• [TRY IT] Look below for the lines from the one with "Columns: ML-estimated band" to the one with "CeP2Br2O8, 2.44, 31, 3.3, 271, -2.22", and copy exactly those lines, both ends included.

Data extracted from a collection:

Approximate values from a learned model for materials that may not exist:

Calculations on NaBa$_{4}$Al$_{3}$N$_{6}$ (Im-3m) with ML-DFT-HSE06 yield a n of 2.29.
Calculations on CuSn$_{3}$Pd$_{6}$Pt$_{6}$ (Cmmm) with ML-DFT-r2SCAN yield a VLT (10 nm film) of 19.3 %.
With ML-DFT-r2SCAN, we obtain for AcSc(NbO$_{4}$)$_{2}$ (P-3m1) an effective mass of conduction electrons within the a–b plane of 1.08 mₑ.
Calculations on Sr$_{6}$Zn$_{9}$Ga$_{12}$Ag$_{4}$ (P3$_{1}$12) with ML-DFT-r2SCAN yield a hyperbolic spectral bandwidth Δ(ħω) of 0.000 eV.
Calculations on SrPd$_{2}$P$_{4}$ (Fddd) with ML-DFT-r2SCAN yield a ρλ along the most favorable axis of 20.2 ×10⁻¹⁶ Ω m².
Calculations on HgInAlSe$_{4}$ (I-4) with ML-r²SCAN+rVV10 shifted to the HSE06 gap yield a direct-transition absorption onset at α = 1 × 10⁴ cm⁻¹ of 1.99 eV.
With ML-r²SCAN shifted to the HSE06 gap, we obtain for Zr$_{2}$Co$_{2}$GaBi (I-42d) an ideal solar cell efficiency η (thickness L = 0.5 μm, direct absorption) of 25.8 %.
With ML-DFT-r2SCAN, we obtain for ScRh$_{4}$Ga$_{3}$ (P4/mmm) a reflectance (λ = 633 nm) of 46.7 %.
With ML-DFT-r2SCAN, we obtain for Ba$_{3}$ReO$_{5}$Cl$_{2}$ (Cmcm) a separation of the two highest valence bands in the VBM spin channel of 0.000 eV.
With ML-DFT-r2SCAN, we obtain for NbRh3Zn2 (Cmmm) a 700–1350 nm absorption cross section per volume of a sphere in water in the small-particle limit of 4.21 μm²/μm³.
With ML-r²SCAN shifted to the HSE06 gap, we obtain for Ca2P2O7 (Pnma) a direct-transition absorption onset at α = 10 × 10⁴ cm⁻¹ of 8.80 eV.
With ML-DFT-r2SCAN, we obtain for TaIrAl$_{5}$ (P4/mmm) a crystal density of 7.50 g cm⁻³.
Within ML-r2SCAN, HfV (C2/m) is found to have an enthalpy of formation of 0.05 eV per atom.
Within ML-r2SCAN+rVV10, AlSbO3 (P31m) is found to have an enthalpy of formation of -2.33 eV per atom.
Sr₁₄CaMg (P4/mmm) was studied in ML-r2SCAN, where its enthalpy of formation equals 0.03 eV per atom.
Within ML-r2SCAN, Rb₂PdS (Cmcm) is found to have an enthalpy of formation of -0.82 eV per atom.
Formula  Symmetry  Theory  Total infrared intensity [km/mol]
As1 O10 P1 Ta2  P-1, no. 2  ML-r2SCAN meta-GGA  19206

Machine-learning estimates for possibly hypothetical materials

ML-r2SCAN+rVV10 predicts that a-Si0.7Nb0.23Ti0.07O2.12 (remark: a learned potential made the glass) has a ΔEf of -2.95 eV per atom.
ML-r2SCAN+rVV10 predicts that a (010)-oriented C14H16F5N3O surface (P-1, No. 2) (from the bulk band edges) has an ionisation energy of 5.55 eV.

Neural-network predictions for real and hypothetical materials (not calculations).

When TiNi4 [I4/m] is calculated with ML-r2SCAN (remark: probably metallic, and in good metals electrons carry most of the heat), the minimum lattice thermal conductivity is 1.38 W/(m K).

We ran ML-r2SCAN on LaTa2SnP [I4mm] (remark: probably metallic, and in good metals electrons carry most of the heat) and found that its minimum lattice thermal conductivity is 0.639 W/(m K).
Estimates, from a fitted model

Columns: ML-estimated band gap [eV]; ML-estimated bulk modulus B [GPa]; ML-estimated high-frequency relative permittivity; ML-estimated Debye temperature θ_D [kelvins]; ML-estimated formation enthalpy [eV per atom]
SrK2Se4Sn [No. 161], 2.53, 20, 4.8, 175, -1.34
Bi3ClS8Sn4, 0.99, 36, 11, 196, -0.49
CeP2Br2O8, 2.44, 31, 3.3, 271, -2.22
Se4C4O3, 3.81, 6.8, 3.4, 146, -0.17
BiSeBr0.8Cl0.2, 1.48, 27, 9, 139, -0.55
YAgO2, 3.69, 120, 4.5, 304, -2.53
BaTi0.4Zr0.6O3, 3.40, 150, 4.8, 511, -3.58
SbH0.06Br2.94, 3.05, 10, 5.0, 116, -0.61
SrLi2GeSe4, 2.54, 36, 5.3, 237, -1.28
Sr2.9Pb0.1ScRhO6, 2.53, 130, 4.4, 433, -2.86
V2PtO6 [Pnma], 1.26, 80, 7.1, 384, -1.87
Cd0.5Zn0.5O0.24Se0.76, 1.92, 67, 5.9, 226, -0.92
Au1.6BaH0.4O16Te4 [No. 70], 2.44, 51, 3.7, 267, -1.17
Sr2Te3Sb2O2, 1.09, 36, 14, 193, -1.48
Cd2BIn3O12, 3.30, 110, 3.5, 341, -1.38
Zn2.9Be0.1P2, 1.43, 74, 10, 341, -0.36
monoclinic ThP$_{2}$O$_{7}$ in P2$_{1}$/m by ML-TASK => estimated band gap E$_{g}$ 6.99 eV
monoclinic Y$_{3}$La$_{2}$S$_{7}$ in Cm by ML-r2SCAN => estimated band gap E$_{g}$ 0.00 eV
MgZr2Cd4Co4O13 in C2/m by ML-r2SCAN => estimated band gap E$_{g}$ 0.68 eV
tetragonal Cu$_{3}$Ni$_{2}$AsSe$_{6}$ in I-4 by ML-r2SCAN => estimated band gap E$_{g}$ 0.00 eV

• [ANSWER TO THE PROBLEM]
Columns: ML-estimated band gap [eV]; ML-estimated bulk modulus B [GPa]; ML-estimated high-frequency relative permittivity; ML-estimated Debye temperature θ_D [kelvins]; ML-estimated formation enthalpy [eV per atom]
SrK2Se4Sn [No. 161], 2.53, 20, 4.8, 175, -1.34
Bi3ClS8Sn4, 0.99, 36, 11, 196, -0.49
CeP2Br2O8, 2.44, 31, 3.3, 271, -2.22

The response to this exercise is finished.